- _ASSIGNMENT_
Copy out the lines below that hold the word "over".

- _SUPPLIED INFORMATION_
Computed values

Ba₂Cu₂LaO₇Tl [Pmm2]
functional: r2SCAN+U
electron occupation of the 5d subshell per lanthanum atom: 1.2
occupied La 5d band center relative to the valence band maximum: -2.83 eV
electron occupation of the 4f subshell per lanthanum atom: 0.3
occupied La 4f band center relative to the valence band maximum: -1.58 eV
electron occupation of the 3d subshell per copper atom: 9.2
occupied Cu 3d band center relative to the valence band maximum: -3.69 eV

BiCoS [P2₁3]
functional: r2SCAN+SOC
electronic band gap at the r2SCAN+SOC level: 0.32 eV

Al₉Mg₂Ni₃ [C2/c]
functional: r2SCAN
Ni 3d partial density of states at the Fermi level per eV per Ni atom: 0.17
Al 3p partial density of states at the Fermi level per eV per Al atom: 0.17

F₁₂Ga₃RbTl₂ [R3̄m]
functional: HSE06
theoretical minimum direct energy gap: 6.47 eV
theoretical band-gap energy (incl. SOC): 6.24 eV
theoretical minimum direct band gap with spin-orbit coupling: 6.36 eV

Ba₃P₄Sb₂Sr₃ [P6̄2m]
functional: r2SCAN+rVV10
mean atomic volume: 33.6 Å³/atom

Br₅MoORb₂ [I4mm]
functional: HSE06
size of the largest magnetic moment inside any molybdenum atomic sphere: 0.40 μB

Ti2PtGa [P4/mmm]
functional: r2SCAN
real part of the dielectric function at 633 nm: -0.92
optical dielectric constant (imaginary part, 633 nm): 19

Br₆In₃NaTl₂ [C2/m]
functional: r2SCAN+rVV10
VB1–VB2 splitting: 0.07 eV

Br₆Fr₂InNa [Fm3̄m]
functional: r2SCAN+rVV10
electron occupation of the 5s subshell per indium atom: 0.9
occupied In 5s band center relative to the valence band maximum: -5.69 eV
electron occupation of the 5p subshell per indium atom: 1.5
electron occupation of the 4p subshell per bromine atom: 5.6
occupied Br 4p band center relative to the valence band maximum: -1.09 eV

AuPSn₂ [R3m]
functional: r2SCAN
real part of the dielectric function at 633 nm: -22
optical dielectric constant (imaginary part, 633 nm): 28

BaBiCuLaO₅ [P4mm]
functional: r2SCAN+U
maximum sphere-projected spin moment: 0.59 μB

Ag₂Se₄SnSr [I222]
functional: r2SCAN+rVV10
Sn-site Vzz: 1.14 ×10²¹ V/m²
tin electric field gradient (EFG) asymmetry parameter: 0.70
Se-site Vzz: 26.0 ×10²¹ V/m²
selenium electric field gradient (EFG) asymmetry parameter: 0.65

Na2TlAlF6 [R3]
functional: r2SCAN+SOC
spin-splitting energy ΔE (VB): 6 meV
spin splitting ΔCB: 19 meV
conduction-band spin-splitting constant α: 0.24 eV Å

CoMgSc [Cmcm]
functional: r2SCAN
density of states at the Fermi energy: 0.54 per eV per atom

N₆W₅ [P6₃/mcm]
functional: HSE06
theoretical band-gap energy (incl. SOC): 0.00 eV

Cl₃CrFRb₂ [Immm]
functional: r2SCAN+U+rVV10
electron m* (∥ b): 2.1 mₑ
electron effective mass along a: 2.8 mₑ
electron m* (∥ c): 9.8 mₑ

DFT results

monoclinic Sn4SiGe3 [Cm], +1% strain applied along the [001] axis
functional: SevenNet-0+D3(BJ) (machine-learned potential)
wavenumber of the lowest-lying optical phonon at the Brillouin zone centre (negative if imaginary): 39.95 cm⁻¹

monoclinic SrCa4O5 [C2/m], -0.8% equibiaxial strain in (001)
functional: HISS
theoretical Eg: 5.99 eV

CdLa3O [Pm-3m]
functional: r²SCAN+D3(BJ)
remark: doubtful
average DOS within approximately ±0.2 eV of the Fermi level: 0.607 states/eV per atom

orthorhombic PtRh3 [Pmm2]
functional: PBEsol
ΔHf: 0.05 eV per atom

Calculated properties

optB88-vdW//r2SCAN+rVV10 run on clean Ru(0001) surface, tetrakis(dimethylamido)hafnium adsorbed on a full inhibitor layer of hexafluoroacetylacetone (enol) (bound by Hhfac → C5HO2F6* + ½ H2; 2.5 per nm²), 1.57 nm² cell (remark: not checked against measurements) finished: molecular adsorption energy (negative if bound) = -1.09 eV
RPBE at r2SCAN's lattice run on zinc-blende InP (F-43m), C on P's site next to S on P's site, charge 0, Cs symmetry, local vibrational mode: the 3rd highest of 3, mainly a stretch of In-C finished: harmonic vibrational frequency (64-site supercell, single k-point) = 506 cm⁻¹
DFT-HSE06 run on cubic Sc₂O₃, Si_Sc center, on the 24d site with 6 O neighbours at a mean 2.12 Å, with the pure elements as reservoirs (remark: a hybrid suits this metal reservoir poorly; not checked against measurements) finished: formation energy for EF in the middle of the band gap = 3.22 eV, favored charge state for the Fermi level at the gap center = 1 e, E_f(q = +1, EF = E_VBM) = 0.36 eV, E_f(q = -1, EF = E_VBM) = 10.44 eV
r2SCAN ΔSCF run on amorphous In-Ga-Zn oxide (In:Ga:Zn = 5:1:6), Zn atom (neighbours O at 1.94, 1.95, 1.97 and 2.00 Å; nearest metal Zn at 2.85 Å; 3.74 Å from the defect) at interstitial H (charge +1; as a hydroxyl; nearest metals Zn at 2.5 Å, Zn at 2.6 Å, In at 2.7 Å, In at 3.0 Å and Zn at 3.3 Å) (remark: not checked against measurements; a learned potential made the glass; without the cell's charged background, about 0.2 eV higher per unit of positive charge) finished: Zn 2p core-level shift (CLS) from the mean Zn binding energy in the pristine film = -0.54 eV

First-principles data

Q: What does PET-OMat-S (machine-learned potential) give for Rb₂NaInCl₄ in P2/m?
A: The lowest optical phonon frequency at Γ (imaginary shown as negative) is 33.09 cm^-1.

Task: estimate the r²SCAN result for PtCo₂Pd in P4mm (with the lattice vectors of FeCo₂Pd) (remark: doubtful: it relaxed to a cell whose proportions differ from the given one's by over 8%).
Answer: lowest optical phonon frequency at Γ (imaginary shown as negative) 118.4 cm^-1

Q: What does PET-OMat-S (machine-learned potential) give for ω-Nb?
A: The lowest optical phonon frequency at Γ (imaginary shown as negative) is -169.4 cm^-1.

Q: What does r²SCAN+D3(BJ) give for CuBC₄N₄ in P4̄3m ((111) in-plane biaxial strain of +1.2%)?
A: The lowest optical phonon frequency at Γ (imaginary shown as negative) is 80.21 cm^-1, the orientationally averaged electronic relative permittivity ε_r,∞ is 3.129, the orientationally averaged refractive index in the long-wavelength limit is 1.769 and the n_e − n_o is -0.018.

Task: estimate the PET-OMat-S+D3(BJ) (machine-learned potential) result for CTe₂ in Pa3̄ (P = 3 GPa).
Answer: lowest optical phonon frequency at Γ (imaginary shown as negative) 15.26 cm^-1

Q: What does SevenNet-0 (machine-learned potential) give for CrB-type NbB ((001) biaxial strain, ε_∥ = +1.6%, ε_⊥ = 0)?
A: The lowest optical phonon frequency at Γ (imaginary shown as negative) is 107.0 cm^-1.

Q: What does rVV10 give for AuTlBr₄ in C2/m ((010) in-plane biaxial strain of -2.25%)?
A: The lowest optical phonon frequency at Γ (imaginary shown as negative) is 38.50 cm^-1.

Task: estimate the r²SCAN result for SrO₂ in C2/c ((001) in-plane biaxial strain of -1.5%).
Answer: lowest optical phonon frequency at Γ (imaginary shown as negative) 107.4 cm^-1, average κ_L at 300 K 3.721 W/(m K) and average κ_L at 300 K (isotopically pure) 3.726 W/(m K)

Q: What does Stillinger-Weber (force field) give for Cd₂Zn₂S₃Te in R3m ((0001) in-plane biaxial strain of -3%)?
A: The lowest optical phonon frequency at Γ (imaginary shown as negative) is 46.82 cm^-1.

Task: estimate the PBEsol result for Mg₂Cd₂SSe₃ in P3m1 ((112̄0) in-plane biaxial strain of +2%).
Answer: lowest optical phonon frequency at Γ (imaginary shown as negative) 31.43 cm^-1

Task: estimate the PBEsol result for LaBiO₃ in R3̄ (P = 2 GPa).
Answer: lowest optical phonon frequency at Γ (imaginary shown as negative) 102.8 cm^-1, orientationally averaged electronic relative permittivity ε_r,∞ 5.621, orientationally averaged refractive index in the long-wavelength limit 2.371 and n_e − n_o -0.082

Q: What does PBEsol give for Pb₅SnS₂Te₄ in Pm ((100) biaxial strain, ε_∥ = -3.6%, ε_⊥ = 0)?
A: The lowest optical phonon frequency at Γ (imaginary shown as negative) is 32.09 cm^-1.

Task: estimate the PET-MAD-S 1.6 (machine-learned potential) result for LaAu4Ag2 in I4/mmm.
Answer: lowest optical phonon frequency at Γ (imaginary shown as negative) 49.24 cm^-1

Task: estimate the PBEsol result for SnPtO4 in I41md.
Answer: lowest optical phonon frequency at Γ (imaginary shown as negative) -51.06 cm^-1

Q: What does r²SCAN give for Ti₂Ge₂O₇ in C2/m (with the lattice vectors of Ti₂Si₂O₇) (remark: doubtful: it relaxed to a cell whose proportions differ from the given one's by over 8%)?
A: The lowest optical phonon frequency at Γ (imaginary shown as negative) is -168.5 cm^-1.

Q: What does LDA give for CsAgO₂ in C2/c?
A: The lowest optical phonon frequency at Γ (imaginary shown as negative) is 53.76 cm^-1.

* * *

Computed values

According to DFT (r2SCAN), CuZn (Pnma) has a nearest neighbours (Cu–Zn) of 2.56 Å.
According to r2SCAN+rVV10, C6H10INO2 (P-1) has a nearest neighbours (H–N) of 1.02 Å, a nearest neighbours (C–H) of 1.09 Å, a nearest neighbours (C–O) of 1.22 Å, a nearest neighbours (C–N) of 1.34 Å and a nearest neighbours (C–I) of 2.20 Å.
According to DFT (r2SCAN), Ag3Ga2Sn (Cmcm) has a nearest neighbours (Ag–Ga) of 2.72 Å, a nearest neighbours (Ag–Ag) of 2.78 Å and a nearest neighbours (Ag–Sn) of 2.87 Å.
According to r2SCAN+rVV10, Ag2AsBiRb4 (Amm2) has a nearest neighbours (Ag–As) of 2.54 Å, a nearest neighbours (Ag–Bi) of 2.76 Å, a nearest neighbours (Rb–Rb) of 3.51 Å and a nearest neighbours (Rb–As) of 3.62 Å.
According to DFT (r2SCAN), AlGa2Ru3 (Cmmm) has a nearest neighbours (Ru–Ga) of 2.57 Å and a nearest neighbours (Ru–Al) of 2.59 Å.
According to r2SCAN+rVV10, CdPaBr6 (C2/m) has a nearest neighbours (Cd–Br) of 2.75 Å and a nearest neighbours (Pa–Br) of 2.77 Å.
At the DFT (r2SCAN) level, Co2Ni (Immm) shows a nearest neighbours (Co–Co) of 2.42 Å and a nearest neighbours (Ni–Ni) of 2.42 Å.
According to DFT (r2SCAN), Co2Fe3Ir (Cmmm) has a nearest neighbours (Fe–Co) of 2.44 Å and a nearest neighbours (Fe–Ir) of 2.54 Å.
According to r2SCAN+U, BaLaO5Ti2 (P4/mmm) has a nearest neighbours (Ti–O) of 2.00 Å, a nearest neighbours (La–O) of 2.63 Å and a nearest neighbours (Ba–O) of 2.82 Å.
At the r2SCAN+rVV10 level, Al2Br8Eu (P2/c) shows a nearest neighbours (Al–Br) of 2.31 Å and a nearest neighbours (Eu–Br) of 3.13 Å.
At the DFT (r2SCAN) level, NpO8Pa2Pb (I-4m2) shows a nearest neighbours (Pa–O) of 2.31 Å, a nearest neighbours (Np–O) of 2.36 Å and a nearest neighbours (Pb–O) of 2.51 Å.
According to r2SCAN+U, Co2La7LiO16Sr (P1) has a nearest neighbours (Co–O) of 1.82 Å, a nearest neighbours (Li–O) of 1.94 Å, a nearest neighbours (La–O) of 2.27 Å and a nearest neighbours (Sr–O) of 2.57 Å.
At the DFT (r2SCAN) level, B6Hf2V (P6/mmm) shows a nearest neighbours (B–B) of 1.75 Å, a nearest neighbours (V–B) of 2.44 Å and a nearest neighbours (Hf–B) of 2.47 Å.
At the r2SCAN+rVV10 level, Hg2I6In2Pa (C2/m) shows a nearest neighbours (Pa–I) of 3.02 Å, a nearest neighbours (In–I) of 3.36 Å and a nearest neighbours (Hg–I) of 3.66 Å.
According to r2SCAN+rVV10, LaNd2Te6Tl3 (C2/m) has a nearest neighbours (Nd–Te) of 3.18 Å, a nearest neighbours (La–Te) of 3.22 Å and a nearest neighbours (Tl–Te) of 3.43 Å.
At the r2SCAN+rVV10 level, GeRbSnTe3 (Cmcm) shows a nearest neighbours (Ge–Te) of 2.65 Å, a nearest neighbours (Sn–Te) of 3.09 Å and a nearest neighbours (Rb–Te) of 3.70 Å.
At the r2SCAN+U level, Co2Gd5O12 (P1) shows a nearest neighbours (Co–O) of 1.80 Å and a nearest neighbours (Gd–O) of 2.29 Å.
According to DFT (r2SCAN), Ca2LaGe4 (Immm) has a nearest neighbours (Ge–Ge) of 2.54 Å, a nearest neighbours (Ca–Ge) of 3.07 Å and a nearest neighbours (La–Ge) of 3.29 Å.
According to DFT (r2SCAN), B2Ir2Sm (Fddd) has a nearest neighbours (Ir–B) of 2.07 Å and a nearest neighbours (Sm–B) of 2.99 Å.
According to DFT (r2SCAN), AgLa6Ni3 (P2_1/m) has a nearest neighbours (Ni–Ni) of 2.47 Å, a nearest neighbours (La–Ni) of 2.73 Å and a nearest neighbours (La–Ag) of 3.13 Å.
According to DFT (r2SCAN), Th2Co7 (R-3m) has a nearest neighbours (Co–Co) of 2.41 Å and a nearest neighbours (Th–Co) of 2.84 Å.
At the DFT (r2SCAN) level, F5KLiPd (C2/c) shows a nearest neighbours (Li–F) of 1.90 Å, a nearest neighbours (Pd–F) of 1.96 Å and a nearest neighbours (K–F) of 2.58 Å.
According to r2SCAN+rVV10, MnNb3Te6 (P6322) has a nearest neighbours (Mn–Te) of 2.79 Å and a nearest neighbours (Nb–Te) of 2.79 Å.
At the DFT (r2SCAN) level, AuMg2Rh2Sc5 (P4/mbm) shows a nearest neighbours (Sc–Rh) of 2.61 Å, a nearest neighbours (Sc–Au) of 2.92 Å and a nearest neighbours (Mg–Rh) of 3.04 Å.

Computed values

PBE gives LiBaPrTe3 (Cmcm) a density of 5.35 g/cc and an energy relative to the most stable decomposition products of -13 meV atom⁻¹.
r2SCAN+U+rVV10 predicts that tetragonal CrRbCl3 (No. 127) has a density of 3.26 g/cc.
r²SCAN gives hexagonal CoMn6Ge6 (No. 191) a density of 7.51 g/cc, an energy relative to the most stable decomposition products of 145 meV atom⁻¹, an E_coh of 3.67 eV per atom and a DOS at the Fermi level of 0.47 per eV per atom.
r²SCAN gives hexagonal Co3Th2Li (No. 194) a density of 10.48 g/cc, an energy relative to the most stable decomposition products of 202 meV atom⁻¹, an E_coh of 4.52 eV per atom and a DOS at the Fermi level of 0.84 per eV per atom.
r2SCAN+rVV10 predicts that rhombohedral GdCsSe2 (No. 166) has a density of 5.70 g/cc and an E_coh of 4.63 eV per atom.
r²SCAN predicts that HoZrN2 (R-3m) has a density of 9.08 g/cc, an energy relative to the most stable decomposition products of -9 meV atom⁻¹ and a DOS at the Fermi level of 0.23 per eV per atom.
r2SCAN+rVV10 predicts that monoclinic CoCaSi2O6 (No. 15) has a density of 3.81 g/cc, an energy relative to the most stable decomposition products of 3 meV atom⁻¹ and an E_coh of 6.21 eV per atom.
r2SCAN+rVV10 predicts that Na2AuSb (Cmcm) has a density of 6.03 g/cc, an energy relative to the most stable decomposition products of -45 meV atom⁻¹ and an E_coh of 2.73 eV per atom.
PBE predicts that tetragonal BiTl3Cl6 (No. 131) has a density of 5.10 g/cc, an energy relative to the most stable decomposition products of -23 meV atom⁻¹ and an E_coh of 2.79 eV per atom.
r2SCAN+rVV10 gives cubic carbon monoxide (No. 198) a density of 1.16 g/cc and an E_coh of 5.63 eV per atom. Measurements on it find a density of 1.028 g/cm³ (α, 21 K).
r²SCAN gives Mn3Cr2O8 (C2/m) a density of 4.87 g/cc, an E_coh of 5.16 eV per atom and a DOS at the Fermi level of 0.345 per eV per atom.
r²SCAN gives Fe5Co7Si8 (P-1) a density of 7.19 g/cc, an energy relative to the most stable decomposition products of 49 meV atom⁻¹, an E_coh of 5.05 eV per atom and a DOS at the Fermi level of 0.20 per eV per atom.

- _TASK ANSWER_
Task: estimate the r²SCAN result for PtCo₂Pd in P4mm (with the lattice vectors of FeCo₂Pd) (remark: doubtful: it relaxed to a cell whose proportions differ from the given one's by over 8%).
Q: What does r²SCAN give for Ti₂Ge₂O₇ in C2/m (with the lattice vectors of Ti₂Si₂O₇) (remark: doubtful: it relaxed to a cell whose proportions differ from the given one's by over 8%)?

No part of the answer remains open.